**BRIEF**
Exactly copy the final stretch of the listing below: the line with "band gap [eV]" and every line after it.

**EXERCISE DATA**
* * *

r2SCAN+rVV10 run on unsupported 8-cation-layer Hf0.5Zr0.5O2 (-101) slab cleaved from the monoclinic P21/c phase, Hf planes alternating with Zr planes, H2O coverage: 5 per 35 Å² cell on each face (remark: not checked against measurements) finished: mean cation Bader charge in cation layer 1 (counted from the surface, mean of both faces) = 2.68 e, mean cation Bader charge in cation layer 2 (counted from the surface, mean of both faces) = 2.66 e, mean cation Bader charge in cation layer 3 (counted from the surface, mean of both faces) = 2.66 e, mean cation Bader charge in cation layer 4 (counted from the surface, mean of both faces) = 2.66 e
Simulation summary

formula  space group  functional  calculated electronic band gap [eV]
Mn3Ni3GeP2  P-6  LDA  0.00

formula  space group  system  method  result
monoclinic Fe2P2O7 (ferrous pyrophosphate)  P21/c, monoclinic  -  hybrid DFT (HSE06)  formation energy -2.15 eV per atom
tetragonal ScPd2Si2  I4/mmm, tetragonal  (112) slab  DFT (r2SCAN)  work function 4.61 eV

* * *

**COMPLETED EXERCISE**
formula  space group  functional  calculated electronic band gap [eV]
Mn3Ni3GeP2  P-6  LDA  0.00

formula  space group  system  method  result
monoclinic Fe2P2O7 (ferrous pyrophosphate)  P21/c, monoclinic  -  hybrid DFT (HSE06)  formation energy -2.15 eV per atom
tetragonal ScPd2Si2  I4/mmm, tetragonal  (112) slab  DFT (r2SCAN)  work function 4.61 eV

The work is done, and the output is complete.